**Description of the task**
Return every line from the one with "Au -5.552 6.363 30.839" through the one with "Au -12.487 2.612 37.829", inclusive, exactly as it appears below.

**Records provided**

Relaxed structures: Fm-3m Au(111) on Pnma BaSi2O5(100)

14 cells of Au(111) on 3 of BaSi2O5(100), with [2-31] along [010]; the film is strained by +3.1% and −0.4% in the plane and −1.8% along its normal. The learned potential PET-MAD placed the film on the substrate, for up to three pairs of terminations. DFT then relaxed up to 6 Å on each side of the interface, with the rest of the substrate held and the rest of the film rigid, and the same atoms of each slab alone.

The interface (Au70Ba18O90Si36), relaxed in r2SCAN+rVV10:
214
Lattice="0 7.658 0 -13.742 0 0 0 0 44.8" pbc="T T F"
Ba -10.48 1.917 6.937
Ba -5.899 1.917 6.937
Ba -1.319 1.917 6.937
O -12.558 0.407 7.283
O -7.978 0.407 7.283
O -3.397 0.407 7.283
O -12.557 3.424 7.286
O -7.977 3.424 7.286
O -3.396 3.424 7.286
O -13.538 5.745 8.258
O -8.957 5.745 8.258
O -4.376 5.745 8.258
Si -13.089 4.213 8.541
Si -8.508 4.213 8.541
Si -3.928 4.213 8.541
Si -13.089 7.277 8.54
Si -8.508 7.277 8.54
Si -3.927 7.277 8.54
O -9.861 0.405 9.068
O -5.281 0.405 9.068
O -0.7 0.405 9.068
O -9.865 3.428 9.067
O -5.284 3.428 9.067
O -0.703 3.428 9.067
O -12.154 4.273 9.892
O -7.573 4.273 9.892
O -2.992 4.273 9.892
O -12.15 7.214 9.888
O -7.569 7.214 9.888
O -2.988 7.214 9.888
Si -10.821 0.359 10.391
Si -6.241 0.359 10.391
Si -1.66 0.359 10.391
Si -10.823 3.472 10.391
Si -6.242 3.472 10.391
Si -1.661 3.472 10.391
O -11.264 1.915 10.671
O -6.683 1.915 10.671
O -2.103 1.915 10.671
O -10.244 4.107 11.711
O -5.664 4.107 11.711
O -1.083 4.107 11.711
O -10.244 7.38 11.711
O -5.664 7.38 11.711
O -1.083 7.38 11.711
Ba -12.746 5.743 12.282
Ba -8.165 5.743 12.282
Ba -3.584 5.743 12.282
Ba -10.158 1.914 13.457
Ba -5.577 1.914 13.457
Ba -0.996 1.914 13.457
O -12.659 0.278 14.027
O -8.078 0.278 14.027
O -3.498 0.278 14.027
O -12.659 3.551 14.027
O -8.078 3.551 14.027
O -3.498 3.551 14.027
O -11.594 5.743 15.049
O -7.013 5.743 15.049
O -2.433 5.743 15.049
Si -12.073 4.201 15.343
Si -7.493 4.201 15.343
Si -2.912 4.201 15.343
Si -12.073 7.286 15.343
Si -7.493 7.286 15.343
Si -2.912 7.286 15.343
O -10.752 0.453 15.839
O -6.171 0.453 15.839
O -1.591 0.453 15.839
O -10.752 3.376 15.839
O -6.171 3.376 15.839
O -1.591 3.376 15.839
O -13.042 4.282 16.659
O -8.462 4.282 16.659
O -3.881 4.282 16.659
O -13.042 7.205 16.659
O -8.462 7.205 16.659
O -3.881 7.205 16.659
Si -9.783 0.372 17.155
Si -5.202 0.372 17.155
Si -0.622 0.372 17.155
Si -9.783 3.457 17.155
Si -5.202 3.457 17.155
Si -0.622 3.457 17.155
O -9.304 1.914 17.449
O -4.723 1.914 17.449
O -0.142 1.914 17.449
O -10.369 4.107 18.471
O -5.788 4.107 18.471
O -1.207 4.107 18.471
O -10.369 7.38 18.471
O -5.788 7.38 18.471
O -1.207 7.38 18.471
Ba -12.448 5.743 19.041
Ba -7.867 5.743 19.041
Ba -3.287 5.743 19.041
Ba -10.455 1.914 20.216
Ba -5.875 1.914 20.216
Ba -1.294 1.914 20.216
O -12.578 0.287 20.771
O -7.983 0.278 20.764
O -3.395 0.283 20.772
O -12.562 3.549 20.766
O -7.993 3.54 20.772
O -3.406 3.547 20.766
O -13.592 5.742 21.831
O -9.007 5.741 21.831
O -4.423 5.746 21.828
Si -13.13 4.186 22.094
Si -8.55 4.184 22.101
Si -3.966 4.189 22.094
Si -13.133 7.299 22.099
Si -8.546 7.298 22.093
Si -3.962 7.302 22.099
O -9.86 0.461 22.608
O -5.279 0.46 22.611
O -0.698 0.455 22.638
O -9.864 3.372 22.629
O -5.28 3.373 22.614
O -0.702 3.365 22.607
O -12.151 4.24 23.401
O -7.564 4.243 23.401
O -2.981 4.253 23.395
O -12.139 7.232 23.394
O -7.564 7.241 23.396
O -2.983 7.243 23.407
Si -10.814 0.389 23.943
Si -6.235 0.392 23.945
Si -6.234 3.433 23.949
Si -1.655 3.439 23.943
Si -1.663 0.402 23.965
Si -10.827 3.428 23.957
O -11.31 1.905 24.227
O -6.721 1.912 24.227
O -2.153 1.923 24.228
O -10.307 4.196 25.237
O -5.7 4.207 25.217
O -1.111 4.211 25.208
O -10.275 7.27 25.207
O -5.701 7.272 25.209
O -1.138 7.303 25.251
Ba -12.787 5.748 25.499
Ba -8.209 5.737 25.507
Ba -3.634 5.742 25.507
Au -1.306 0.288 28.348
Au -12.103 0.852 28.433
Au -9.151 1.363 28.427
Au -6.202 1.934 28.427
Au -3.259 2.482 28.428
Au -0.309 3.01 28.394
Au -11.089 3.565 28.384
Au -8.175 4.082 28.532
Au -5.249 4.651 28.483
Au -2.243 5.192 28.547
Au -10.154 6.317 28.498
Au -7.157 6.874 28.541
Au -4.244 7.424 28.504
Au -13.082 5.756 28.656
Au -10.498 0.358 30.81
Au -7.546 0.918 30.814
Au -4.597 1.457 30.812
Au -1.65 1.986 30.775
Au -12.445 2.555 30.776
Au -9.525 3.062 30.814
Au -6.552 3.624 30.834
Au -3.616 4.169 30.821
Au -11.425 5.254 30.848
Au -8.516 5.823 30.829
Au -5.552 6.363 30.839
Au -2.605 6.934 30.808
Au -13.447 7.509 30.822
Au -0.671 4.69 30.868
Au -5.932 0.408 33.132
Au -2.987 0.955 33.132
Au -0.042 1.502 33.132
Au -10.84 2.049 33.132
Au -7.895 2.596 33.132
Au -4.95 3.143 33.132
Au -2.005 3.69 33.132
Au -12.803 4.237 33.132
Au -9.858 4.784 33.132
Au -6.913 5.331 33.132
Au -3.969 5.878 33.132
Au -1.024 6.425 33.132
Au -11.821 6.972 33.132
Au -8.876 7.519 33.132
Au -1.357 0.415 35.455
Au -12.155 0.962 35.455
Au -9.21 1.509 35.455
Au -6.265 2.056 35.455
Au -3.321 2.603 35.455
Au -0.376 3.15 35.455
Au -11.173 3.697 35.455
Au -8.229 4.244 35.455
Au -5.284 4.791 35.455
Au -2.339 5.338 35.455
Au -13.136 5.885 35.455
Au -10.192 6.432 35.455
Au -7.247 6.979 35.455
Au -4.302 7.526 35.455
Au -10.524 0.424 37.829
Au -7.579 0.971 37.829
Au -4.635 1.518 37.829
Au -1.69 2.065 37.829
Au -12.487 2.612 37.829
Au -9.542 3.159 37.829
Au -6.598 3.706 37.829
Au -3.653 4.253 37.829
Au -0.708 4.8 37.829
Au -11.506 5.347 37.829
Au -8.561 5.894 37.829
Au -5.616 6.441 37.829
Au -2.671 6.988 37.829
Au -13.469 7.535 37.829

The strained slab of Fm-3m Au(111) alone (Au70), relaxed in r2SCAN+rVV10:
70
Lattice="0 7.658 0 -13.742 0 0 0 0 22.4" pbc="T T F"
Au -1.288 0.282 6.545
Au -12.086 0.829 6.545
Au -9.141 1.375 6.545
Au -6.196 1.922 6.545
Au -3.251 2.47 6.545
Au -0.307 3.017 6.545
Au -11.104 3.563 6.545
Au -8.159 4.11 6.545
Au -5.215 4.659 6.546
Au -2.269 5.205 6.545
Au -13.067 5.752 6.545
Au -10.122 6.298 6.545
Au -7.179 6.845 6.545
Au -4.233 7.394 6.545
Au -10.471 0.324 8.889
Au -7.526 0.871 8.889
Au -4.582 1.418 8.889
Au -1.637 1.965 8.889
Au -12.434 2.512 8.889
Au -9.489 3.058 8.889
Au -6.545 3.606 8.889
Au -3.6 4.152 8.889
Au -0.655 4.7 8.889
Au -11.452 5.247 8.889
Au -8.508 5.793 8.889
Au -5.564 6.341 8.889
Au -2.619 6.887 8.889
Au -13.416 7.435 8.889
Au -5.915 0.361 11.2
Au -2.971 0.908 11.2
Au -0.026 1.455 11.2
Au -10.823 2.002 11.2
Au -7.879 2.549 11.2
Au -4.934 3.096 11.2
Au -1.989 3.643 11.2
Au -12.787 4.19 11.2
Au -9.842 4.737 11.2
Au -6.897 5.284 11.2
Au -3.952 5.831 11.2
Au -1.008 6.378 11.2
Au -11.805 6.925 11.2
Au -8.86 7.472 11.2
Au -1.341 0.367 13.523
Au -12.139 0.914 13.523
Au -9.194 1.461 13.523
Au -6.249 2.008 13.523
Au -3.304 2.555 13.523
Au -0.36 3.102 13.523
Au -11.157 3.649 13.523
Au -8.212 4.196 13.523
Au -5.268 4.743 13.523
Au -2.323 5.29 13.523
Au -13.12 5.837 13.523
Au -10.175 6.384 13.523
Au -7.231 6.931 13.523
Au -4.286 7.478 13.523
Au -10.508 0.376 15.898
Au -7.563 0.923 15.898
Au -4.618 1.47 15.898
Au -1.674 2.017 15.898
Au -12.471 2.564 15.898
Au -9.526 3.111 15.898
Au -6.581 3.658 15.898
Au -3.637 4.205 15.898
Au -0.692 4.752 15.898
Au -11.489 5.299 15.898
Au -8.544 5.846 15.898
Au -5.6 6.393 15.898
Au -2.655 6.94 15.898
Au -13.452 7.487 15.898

**Task response**
Au -5.552 6.363 30.839
Au -2.605 6.934 30.808
Au -13.447 7.509 30.822
Au -0.671 4.69 30.868
Au -5.932 0.408 33.132
Au -2.987 0.955 33.132
Au -0.042 1.502 33.132
Au -10.84 2.049 33.132
Au -7.895 2.596 33.132
Au -4.95 3.143 33.132
Au -2.005 3.69 33.132
Au -12.803 4.237 33.132
Au -9.858 4.784 33.132
Au -6.913 5.331 33.132
Au -3.969 5.878 33.132
Au -1.024 6.425 33.132
Au -11.821 6.972 33.132
Au -8.876 7.519 33.132
Au -1.357 0.415 35.455
Au -12.155 0.962 35.455
Au -9.21 1.509 35.455
Au -6.265 2.056 35.455
Au -3.321 2.603 35.455
Au -0.376 3.15 35.455
Au -11.173 3.697 35.455
Au -8.229 4.244 35.455
Au -5.284 4.791 35.455
Au -2.339 5.338 35.455
Au -13.136 5.885 35.455
Au -10.192 6.432 35.455
Au -7.247 6.979 35.455
Au -4.302 7.526 35.455
Au -10.524 0.424 37.829
Au -7.579 0.971 37.829
Au -4.635 1.518 37.829
Au -1.69 2.065 37.829
Au -12.487 2.612 37.829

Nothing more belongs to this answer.